> Task statement
When a line of the material has the word "Pbca" in it, copy that line.

Data records section start

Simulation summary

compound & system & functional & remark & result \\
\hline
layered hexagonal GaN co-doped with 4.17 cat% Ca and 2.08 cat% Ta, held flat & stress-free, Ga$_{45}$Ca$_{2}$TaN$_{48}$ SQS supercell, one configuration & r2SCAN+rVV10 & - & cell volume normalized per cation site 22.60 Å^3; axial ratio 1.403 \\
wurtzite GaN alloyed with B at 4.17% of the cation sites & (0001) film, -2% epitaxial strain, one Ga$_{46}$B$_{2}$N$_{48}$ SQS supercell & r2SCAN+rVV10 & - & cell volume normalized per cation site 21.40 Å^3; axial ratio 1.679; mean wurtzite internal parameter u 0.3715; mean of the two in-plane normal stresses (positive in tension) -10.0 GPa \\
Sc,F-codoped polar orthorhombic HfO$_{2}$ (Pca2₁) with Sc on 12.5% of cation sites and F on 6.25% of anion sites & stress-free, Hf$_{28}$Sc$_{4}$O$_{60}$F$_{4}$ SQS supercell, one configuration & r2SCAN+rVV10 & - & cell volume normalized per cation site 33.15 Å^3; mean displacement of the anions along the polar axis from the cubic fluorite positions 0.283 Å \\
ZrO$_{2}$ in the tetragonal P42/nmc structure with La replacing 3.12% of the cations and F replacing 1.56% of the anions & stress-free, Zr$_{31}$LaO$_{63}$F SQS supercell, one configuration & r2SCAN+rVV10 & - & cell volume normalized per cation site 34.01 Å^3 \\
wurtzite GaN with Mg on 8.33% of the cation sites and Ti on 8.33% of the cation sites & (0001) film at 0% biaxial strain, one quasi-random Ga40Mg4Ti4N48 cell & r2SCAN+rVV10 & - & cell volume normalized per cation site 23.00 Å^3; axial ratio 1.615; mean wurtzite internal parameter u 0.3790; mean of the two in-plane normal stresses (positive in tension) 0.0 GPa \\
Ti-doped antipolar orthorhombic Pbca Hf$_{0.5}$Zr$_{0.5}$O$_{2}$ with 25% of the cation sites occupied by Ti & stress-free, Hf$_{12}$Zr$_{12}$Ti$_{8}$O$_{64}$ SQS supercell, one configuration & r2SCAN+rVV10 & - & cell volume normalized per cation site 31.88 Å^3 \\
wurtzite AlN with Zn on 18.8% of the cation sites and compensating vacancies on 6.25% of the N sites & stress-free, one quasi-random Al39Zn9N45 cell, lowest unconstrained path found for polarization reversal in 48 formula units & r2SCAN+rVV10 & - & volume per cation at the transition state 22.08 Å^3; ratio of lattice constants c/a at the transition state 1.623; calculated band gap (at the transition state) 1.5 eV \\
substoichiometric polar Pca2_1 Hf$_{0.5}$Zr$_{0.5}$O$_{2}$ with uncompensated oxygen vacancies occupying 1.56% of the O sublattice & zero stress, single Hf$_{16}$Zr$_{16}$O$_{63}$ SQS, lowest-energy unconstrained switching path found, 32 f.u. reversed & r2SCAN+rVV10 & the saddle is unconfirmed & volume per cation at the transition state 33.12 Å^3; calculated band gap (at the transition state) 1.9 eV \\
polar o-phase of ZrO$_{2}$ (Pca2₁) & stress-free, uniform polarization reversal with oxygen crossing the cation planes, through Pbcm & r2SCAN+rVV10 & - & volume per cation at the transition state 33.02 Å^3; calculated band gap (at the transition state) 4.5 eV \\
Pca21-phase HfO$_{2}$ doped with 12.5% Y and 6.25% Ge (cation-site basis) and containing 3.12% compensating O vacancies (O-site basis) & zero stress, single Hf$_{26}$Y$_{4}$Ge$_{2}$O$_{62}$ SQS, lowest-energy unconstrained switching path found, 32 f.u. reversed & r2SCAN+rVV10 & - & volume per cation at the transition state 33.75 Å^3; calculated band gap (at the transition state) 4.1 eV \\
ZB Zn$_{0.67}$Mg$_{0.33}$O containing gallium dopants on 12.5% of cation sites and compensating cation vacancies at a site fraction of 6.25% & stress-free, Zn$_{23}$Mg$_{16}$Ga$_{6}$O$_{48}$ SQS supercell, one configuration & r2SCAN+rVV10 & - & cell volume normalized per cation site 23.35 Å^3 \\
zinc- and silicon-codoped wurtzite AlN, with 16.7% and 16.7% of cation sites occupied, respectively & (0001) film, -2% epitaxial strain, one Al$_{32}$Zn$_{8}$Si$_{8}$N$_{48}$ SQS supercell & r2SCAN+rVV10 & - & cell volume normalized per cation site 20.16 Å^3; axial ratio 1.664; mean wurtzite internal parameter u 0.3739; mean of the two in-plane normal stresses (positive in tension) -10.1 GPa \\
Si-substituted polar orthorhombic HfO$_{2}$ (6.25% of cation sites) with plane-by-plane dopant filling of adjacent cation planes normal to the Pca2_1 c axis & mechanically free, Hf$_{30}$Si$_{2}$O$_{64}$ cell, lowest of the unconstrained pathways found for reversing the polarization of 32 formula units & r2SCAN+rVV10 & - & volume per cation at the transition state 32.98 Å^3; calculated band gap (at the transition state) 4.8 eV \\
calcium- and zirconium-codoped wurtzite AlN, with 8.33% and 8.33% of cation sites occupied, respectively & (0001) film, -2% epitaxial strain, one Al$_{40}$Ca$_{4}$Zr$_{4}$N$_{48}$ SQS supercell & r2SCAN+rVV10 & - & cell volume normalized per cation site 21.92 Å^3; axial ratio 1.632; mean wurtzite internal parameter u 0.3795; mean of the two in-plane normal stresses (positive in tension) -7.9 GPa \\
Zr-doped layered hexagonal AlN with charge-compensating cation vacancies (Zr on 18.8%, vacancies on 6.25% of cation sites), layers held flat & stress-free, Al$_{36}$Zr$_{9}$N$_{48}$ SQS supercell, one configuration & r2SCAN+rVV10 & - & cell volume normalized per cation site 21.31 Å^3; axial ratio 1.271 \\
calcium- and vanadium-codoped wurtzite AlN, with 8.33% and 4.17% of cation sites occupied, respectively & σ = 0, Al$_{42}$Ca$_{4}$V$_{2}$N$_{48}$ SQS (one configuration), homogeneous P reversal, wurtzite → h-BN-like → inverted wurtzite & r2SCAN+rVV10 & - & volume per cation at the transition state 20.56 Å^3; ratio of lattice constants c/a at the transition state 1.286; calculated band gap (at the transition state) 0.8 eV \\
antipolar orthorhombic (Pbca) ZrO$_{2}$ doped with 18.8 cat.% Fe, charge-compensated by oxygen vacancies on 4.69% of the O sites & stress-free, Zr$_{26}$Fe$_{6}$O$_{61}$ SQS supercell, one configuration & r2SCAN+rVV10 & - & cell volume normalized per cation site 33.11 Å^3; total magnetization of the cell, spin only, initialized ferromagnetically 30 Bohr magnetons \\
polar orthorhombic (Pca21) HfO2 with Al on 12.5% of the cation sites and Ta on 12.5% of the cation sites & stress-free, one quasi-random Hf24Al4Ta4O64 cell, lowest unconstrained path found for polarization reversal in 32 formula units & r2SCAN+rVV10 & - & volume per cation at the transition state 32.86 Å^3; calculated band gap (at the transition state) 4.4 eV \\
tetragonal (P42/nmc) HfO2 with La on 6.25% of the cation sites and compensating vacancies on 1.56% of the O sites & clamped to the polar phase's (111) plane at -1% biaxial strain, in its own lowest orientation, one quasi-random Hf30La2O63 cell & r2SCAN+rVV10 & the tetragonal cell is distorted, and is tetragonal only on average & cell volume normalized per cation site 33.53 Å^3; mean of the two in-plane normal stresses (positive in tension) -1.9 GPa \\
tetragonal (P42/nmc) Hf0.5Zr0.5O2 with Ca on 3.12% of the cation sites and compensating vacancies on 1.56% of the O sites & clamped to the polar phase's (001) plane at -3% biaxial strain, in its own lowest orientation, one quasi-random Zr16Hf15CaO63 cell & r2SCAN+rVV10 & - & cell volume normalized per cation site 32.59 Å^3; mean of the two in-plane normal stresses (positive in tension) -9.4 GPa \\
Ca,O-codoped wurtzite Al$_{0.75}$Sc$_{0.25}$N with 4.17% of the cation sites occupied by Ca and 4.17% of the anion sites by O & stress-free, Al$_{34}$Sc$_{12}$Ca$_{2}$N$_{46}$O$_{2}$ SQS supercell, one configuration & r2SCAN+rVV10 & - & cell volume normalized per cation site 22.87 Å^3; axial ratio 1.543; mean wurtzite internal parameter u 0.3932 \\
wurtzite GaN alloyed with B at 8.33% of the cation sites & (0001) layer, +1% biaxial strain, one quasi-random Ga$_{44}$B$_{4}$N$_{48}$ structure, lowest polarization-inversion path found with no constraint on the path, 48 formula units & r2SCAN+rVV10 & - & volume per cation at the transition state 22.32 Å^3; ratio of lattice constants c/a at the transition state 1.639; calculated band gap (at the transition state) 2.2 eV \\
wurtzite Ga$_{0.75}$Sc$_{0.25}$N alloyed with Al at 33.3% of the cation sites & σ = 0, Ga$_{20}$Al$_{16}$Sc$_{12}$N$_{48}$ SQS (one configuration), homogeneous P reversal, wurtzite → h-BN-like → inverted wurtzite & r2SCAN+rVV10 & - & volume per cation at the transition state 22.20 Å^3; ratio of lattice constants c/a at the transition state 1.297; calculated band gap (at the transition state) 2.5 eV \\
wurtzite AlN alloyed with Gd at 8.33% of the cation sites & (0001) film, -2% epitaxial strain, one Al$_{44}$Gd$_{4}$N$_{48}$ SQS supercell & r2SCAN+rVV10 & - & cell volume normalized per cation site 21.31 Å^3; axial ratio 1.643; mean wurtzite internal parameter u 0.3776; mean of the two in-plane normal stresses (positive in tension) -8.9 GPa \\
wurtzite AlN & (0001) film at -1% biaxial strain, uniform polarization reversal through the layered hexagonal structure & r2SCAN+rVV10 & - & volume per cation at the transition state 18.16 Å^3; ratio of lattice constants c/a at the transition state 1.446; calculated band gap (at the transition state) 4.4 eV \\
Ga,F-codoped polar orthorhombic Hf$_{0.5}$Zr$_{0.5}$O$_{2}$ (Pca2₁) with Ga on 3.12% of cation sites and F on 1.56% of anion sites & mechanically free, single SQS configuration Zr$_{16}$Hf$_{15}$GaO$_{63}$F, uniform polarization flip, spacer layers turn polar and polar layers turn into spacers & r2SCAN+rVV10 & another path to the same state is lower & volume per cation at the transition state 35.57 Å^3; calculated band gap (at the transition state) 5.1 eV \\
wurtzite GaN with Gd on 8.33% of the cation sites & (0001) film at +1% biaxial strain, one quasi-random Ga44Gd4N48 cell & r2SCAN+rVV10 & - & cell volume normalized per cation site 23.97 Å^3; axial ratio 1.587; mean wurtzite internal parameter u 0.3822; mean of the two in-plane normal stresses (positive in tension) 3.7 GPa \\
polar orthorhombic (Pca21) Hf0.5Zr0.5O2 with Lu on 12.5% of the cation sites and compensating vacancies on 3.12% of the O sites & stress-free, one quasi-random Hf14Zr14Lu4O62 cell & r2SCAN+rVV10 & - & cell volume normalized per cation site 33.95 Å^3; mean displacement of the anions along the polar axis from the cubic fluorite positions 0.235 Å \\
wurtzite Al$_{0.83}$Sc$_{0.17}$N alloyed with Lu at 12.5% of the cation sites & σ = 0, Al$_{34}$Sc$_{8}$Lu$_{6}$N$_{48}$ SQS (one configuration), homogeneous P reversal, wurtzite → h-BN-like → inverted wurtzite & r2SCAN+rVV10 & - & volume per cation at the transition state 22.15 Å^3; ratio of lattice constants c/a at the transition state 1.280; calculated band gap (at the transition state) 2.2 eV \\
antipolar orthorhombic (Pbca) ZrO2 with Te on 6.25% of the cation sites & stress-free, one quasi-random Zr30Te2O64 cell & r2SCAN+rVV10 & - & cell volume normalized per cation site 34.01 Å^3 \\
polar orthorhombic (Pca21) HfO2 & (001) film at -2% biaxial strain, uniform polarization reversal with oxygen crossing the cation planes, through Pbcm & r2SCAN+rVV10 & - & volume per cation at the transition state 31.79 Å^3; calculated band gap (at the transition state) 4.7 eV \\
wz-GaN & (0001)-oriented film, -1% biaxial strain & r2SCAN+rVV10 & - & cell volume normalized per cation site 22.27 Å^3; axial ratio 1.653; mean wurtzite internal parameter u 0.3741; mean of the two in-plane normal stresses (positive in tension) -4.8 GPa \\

Data records section end

> Task result
Ti-doped antipolar orthorhombic Pbca Hf$_{0.5}$Zr$_{0.5}$O$_{2}$ with 25% of the cation sites occupied by Ti & stress-free, Hf$_{12}$Zr$_{12}$Ti$_{8}$O$_{64}$ SQS supercell, one configuration & r2SCAN+rVV10 & - & cell volume normalized per cation site 31.88 Å^3 \\
antipolar orthorhombic (Pbca) ZrO$_{2}$ doped with 18.8 cat.% Fe, charge-compensated by oxygen vacancies on 4.69% of the O sites & stress-free, Zr$_{26}$Fe$_{6}$O$_{61}$ SQS supercell, one configuration & r2SCAN+rVV10 & - & cell volume normalized per cation site 33.11 Å^3; total magnetization of the cell, spin only, initialized ferromagnetically 30 Bohr magnetons \\
antipolar orthorhombic (Pbca) ZrO2 with Te on 6.25% of the cation sites & stress-free, one quasi-random Zr30Te2O64 cell & r2SCAN+rVV10 & - & cell volume normalized per cation site 34.01 Å^3 \\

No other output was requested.